## Task to complete
Count every line in the entries that contains "hypothetical". Report that count alone.

## Dataset records
+ + + + +

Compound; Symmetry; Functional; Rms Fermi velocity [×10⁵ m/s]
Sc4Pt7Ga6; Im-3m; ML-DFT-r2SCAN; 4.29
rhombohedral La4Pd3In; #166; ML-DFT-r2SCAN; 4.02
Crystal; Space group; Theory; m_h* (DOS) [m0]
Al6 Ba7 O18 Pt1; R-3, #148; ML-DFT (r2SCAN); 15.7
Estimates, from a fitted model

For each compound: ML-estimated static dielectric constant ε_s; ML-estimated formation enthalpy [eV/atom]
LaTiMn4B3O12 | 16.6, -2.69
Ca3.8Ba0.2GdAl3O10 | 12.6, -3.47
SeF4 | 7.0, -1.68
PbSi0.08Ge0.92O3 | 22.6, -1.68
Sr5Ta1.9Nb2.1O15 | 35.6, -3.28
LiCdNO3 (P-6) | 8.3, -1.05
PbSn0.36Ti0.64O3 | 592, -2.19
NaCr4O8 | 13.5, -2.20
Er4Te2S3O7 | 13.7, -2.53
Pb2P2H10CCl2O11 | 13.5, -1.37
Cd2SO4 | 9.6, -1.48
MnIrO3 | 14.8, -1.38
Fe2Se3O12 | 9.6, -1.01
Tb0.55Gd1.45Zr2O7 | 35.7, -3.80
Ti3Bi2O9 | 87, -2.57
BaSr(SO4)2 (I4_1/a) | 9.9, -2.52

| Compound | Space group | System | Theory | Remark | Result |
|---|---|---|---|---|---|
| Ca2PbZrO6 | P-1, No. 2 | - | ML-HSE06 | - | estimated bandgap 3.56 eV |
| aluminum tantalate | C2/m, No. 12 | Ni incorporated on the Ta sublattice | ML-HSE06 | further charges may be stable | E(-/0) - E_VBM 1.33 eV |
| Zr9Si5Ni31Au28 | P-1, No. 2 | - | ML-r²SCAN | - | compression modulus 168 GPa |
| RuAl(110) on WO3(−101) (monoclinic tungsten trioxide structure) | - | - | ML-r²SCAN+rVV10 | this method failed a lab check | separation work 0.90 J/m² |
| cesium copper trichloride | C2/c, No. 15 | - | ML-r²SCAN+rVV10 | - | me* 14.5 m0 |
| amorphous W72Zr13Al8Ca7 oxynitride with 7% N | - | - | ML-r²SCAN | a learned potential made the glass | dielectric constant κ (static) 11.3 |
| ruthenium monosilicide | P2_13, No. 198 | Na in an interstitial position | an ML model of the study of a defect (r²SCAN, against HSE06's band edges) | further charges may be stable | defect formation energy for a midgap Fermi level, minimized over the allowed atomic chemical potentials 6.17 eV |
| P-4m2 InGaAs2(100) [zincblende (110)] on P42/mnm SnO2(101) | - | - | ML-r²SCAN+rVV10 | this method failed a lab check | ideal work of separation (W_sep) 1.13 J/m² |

+ + + + +

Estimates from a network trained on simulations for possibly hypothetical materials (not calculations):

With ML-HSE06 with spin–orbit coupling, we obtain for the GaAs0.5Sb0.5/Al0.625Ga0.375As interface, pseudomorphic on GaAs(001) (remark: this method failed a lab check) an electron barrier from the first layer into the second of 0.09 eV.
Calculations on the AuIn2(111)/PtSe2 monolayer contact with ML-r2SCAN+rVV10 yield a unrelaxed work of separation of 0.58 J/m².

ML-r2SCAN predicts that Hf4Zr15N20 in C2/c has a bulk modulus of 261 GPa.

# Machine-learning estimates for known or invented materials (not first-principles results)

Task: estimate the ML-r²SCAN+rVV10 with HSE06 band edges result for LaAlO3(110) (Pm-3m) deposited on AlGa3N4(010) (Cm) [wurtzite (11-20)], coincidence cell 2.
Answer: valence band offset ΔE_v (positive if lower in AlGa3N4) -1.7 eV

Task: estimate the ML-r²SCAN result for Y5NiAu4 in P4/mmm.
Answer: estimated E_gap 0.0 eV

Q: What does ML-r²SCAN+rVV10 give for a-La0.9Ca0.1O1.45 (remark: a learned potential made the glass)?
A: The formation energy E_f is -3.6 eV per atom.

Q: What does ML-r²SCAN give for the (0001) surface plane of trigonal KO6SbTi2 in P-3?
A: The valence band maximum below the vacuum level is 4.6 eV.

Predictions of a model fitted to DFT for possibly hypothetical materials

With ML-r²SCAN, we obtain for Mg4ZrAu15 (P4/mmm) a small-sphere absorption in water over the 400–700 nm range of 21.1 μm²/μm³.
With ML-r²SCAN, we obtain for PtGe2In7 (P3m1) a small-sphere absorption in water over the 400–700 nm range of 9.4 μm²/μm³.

+ + + + +

## Expected answer
2